▶ _TRY IT_:
Nothing is needed except the lines below that run from the one with "geometry | 3.9 |" through the one with "potential) | - | 1.2 |", repeated exactly.

[Start of section]

Calculated properties

| crystal | space group | case | functional | remark | formation energy [eV] |
|---|---|---|---|---|---|
| tetragonal PdTi2Si2 | P4/mbm | neutral Ti vacancy (V_Ti), 30-atom cell, from the pure elements | OFR2 | doubtful: it includes the strain energy of another functional's geometry | 2.6 |
| monoclinic Pt3IrGe4 | Pm | neutral Pt vacancy (V_Pt) (site 1 of 3), 32-atom cell, from the pure elements | r²SCAN+D3(BJ)-ATM+SOC | doubtful: it includes the strain energy of another functional's geometry | 1.3 |
| rhombohedral AlGa3Ni3Pd | R3 | neutral Al vacancy (V_Al), 32-atom cell, from the pure elements | PBEsol | - | 3.0 |
| monoclinic Ga2In3P2Sb3 | Cm | neutral Ga antisite on the P site (Ga_P) (next to 4 In), 30-atom cell, from the pure elements | PET-OMat-S (machine-learned potential) | - | 1.5 |
| HfTiCo2Cu2Al2 | P-4m2 | neutral Hf vacancy, 32-atom cell, from the pure elements | r²SCAN | doubtful: the cells may be in different spin or electronic states, so their differences needn't come from the stated change | 1.1 |
| rhombohedral Cu2NiLa | R3m | neutral Cu vacancy (V_Cu) (6-fold site), 32-atom cell, from the pure elements | HSE06 | doubtful: it includes the strain energy of another functional's geometry | 1.3 |
| trigonal Mo3TaSSe7 | P3m1 | neutral S self-interstitial (S_i), 36-atom cell, from the pure elements | optB88-vdW | doubtful: it includes the strain energy of another functional's geometry | 1.5 |
| Ir2RhGa4 | I4/mmm | neutral H interstitial, 28-atom cell, from the pure elements | HSE06 | doubtful: it includes the strain energy of another functional's geometry | 0.5 |
| tetragonal SnCo2Mn | P4/mmm | neutral Mn vacancy (V_Mn), 32-atom cell, from the pure elements | PBEsol | - | 2.2 |
| tetragonal Al3InZr12 | P4/mmm | neutral Al self-interstitial (Al_i), 32-atom cell, from the pure elements | SOGGA | doubtful: it includes the strain energy of another functional's geometry | 2.7 |
| tetragonal Ag3MgCa4 | P4/mmm | neutral O in an interstitial position (O_i), 32-atom cell, from the pure elements | PBEsol | - | -4.8 |
| tetragonal SnGeSi2O8 | P-4 | neutral Si vacancy (V_Si), 48-atom cell, from the pure elements | PET-OMat-S (machine-learned potential) | - | 14.3 |
| Cr4AlTe8 | F-43m | neutral Te vacancy (3-fold site), 26-atom cell, from the pure elements | MACE-MPA-0 (machine-learned potential) | - | 1.6 |
| trigonal Au2Pt3 | P-3m1 | neutral Pt vacancy (V_Pt) (next to 6 Au and 6 Pt), 35-atom cell, Au-rich | HSE06 | doubtful: it includes the strain energy of another functional's geometry | 1.4 |
| orthorhombic AgPd5Ca6 | Cmmm | neutral Ca vacancy (V_Ca) (next to 2 Ag, 6 Ca and 6 Pd), 36-atom cell, from the pure elements | HSE06 | doubtful: it includes the strain energy of another functional's geometry | 1.3 |
| triclinic Al2Ga3PAs4 | P1 | neutral As vacancy (V_As) (site 1 of 4), 30-atom cell, from the pure elements | LDA | doubtful: it includes the strain energy of another functional's geometry | 3.9 |
| TlSe-type GaInSe2 | - | neutral Ga antisite on the Se site (Ga_Se), 32-atom cell, from the pure elements | r²SCAN | - | 2.9 |
| TaMnGa2 | P4/mmm | neutral Ga-on-Mn antisite, 32-atom cell, from the pure elements | PBEsol | - | -0.1 |
| Ga5Al3As6Sb2 | Pm | neutral Al-on-Sb antisite (next to 1 Al and 3 Ga), 32-atom cell, from the pure elements | SevenNet-l3i5 (machine-learned potential) | - | 1.2 |
| tetragonal Ru2BaBP | I4mm | neutral Ba vacancy (V_Ba), 25-atom cell, from the pure elements | HSE06 | doubtful: it includes the strain energy of another functional's geometry | 3.4 |
| tetragonal MoW3Ge4Si4 | P4mm | neutral Mo vacancy (V_Mo), 48-atom cell, from the pure elements | r²SCAN | - | 3.7 |
| hexagonal AuYSi | P63/mmc | neutral Y vacancy (V_Y), 24-atom cell, from the pure elements | HSE06 | doubtful: it includes the strain energy of another functional's geometry | 4.5 |
| rhombohedral Sn2NaKCl6 | R3 | neutral Cl vacancy (V_Cl) (site 1 of 2), 30-atom cell, from the pure elements | r²SCAN+D3(BJ)-ATM | - | 3.3 |
| filled skutterudite Fe4ThP12 | - | neutral Fe antisite on the P site (Fe_P), 34-atom cell, from the pure elements | PBEsol | - | 3.1 |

[End of section]

▶ _OUTPUT BELOW_:
| triclinic Al2Ga3PAs4 | P1 | neutral As vacancy (V_As) (site 1 of 4), 30-atom cell, from the pure elements | LDA | doubtful: it includes the strain energy of another functional's geometry | 3.9 |
| TlSe-type GaInSe2 | - | neutral Ga antisite on the Se site (Ga_Se), 32-atom cell, from the pure elements | r²SCAN | - | 2.9 |
| TaMnGa2 | P4/mmm | neutral Ga-on-Mn antisite, 32-atom cell, from the pure elements | PBEsol | - | -0.1 |
| Ga5Al3As6Sb2 | Pm | neutral Al-on-Sb antisite (next to 1 Al and 3 Ga), 32-atom cell, from the pure elements | SevenNet-l3i5 (machine-learned potential) | - | 1.2 |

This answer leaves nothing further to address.